Retype, exactly as they appear below, the lines between the line holding "Rh 6.728 2.321 10.381" and the line holding "C 1.083 9.236 14.679", both ends included.

++++ Exercise material ++++

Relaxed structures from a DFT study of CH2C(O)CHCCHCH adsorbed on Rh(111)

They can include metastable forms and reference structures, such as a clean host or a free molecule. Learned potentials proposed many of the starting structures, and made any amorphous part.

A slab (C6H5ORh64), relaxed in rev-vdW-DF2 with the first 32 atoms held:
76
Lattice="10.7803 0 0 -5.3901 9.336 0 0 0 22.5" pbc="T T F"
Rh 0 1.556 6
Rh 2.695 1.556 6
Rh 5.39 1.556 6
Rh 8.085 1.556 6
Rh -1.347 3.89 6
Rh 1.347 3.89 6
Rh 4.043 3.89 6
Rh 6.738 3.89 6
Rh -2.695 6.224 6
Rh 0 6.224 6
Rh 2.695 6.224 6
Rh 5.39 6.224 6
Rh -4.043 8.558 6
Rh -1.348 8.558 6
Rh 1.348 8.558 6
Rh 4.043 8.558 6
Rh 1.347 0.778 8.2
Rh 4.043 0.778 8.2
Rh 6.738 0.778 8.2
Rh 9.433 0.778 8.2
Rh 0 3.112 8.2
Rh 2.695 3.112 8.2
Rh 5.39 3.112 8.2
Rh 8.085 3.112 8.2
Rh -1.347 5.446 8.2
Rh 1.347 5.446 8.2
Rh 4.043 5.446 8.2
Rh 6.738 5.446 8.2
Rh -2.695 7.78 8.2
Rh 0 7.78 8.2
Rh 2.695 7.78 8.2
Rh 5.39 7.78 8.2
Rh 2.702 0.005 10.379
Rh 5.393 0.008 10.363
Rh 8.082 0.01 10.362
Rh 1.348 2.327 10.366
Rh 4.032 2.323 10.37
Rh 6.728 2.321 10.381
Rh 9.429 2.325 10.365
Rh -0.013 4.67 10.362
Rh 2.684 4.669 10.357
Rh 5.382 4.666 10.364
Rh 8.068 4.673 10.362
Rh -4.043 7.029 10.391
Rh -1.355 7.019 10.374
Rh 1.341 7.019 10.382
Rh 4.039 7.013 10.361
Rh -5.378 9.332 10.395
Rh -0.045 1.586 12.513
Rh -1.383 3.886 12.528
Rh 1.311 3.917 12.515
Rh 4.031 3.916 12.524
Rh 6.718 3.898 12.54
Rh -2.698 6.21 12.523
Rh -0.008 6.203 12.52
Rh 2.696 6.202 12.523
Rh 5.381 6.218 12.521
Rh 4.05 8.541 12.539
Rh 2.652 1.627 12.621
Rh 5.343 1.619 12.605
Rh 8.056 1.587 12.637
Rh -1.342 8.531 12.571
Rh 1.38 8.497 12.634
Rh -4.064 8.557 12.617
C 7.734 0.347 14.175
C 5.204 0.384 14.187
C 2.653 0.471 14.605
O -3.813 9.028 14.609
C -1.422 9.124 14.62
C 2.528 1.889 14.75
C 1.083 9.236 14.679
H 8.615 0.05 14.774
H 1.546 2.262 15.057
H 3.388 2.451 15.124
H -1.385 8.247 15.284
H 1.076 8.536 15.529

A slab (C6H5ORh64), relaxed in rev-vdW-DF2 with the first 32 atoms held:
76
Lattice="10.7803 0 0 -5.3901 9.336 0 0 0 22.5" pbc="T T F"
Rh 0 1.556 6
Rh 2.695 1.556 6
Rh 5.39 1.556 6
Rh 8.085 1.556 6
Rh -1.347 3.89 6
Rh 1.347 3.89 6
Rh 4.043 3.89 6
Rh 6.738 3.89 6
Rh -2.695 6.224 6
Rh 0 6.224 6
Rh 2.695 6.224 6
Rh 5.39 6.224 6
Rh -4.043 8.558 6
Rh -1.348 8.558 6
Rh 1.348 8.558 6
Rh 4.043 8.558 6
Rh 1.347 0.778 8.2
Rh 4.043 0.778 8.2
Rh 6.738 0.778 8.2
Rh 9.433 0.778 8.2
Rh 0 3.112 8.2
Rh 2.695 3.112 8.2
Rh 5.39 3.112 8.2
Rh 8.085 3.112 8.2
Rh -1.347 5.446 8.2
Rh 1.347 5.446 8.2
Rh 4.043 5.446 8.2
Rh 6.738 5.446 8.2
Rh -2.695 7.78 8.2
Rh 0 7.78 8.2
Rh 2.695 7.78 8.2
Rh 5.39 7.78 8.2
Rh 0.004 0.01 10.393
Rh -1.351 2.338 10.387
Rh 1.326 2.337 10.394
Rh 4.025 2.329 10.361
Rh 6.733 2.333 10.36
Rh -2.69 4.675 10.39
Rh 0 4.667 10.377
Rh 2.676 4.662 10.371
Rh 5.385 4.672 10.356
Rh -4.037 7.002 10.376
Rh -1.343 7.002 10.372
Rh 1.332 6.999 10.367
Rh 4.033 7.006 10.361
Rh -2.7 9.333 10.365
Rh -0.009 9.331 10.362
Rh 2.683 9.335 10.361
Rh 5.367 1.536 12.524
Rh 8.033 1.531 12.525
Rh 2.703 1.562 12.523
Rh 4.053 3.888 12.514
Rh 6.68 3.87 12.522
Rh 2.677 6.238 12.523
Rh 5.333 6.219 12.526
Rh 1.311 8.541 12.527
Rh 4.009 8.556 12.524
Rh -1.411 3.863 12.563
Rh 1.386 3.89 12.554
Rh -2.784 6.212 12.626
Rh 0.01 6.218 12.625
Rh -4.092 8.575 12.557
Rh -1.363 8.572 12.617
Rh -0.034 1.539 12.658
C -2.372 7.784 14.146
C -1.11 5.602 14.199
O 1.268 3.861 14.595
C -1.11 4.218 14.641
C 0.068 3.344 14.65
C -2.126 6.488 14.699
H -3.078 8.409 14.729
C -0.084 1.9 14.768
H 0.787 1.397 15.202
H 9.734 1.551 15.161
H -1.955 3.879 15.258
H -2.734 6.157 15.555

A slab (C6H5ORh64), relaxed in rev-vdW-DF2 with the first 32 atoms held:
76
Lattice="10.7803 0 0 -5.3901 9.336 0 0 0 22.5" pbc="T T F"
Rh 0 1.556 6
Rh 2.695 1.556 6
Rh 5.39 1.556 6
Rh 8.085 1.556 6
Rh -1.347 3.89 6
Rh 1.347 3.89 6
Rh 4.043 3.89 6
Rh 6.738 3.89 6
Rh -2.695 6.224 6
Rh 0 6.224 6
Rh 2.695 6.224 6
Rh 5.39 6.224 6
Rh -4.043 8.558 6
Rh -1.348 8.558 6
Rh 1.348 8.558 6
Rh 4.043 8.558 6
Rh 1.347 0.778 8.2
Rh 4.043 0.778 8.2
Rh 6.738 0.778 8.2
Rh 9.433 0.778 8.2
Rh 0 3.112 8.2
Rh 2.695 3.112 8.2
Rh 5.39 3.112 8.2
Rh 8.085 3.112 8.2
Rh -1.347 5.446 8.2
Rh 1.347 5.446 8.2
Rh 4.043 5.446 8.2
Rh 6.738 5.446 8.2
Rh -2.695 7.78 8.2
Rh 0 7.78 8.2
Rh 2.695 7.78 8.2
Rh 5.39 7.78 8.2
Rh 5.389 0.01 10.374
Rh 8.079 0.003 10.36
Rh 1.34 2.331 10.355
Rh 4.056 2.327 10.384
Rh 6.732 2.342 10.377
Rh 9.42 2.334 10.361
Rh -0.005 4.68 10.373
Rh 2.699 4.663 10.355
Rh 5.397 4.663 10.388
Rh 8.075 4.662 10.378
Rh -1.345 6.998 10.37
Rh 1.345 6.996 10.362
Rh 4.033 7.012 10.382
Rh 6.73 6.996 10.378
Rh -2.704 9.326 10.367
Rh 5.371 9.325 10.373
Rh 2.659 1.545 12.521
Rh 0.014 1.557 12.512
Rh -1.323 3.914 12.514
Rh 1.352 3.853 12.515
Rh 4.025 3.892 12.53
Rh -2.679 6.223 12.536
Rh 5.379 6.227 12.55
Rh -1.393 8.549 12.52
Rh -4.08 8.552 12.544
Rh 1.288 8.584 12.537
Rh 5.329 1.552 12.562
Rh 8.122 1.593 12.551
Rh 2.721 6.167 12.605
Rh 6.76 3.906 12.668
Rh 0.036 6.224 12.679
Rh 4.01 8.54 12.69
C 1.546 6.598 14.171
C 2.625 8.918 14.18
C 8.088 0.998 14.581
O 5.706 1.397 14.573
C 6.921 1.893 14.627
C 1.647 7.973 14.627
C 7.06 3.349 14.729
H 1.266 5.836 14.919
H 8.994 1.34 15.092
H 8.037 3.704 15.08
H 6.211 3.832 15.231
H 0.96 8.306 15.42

++++

◆ Exercise response
Rh 6.728 2.321 10.381
Rh 9.429 2.325 10.365
Rh -0.013 4.67 10.362
Rh 2.684 4.669 10.357
Rh 5.382 4.666 10.364
Rh 8.068 4.673 10.362
Rh -4.043 7.029 10.391
Rh -1.355 7.019 10.374
Rh 1.341 7.019 10.382
Rh 4.039 7.013 10.361
Rh -5.378 9.332 10.395
Rh -0.045 1.586 12.513
Rh -1.383 3.886 12.528
Rh 1.311 3.917 12.515
Rh 4.031 3.916 12.524
Rh 6.718 3.898 12.54
Rh -2.698 6.21 12.523
Rh -0.008 6.203 12.52
Rh 2.696 6.202 12.523
Rh 5.381 6.218 12.521
Rh 4.05 8.541 12.539
Rh 2.652 1.627 12.621
Rh 5.343 1.619 12.605
Rh 8.056 1.587 12.637
Rh -1.342 8.531 12.571
Rh 1.38 8.497 12.634
Rh -4.064 8.557 12.617
C 7.734 0.347 14.175
C 5.204 0.384 14.187
C 2.653 0.471 14.605
O -3.813 9.028 14.609
C -1.422 9.124 14.62
C 2.528 1.889 14.75
C 1.083 9.236 14.679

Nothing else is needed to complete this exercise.